> TRY IT
Copy each line of the records that holds the string "gives".

━━━━━ SUPPLIED MATERIAL

ML-DFT (r2SCAN) gives AcNiO₂(O₂) [#14] a largest atomic moment of 0.94 μB.

ML-r2SCAN+U predicts that La₂MnWO₆ [#225] has a largest atomic moment of 4.1 μB.

ML-r2SCAN+rVV10 predicts that Ca2BiCoS5 [Pnma] has a largest atomic moment of 1.94 μB.

ML-DFT (r2SCAN) gives Ba₂TiMoO₆ [#225] a largest atomic moment of 0.92 μB.

ML-r2SCAN0 predicts that MnAl₇Rh₈F₄₈ [#2] has a largest atomic moment of 3.40 μB.

ML-r2SCAN+rVV10 gives Mn₃InSb₅ [#12] a largest atomic moment of 3.78 μB.

ML-DFT (r2SCAN) gives Ac₃Ru [#70] a largest atomic moment of 0.050 μB.

ML-DFT (PBEsol) predicts that Cr₅Mn₃ [#229] has a largest atomic moment of 0.94 μB.

ML-DFT (r2SCAN) gives Gd₄O₄Se₃ [#8] a largest atomic moment of 7.0 μB.

ML-DFT (r2SCAN) gives Y₃Co₂Ga₄ [#12] a largest atomic moment of 1.54 μB.

ML-r2SCAN+U gives La₂Cu₂Se₅ [#15] a largest atomic moment of 0.383 μB.

ML-hybrid DFT (HSE06) predicts that Cu₂UO₅ [#12] has a largest atomic moment of 0.72 μB.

━━━━━━━━━━

> RESPONSE
ML-DFT (r2SCAN) gives AcNiO₂(O₂) [#14] a largest atomic moment of 0.94 μB.
ML-DFT (r2SCAN) gives Ba₂TiMoO₆ [#225] a largest atomic moment of 0.92 μB.
ML-r2SCAN+rVV10 gives Mn₃InSb₅ [#12] a largest atomic moment of 3.78 μB.
ML-DFT (r2SCAN) gives Ac₃Ru [#70] a largest atomic moment of 0.050 μB.
ML-DFT (r2SCAN) gives Gd₄O₄Se₃ [#8] a largest atomic moment of 7.0 μB.
ML-DFT (r2SCAN) gives Y₃Co₂Ga₄ [#12] a largest atomic moment of 1.54 μB.
ML-r2SCAN+U gives La₂Cu₂Se₅ [#15] a largest atomic moment of 0.383 μB.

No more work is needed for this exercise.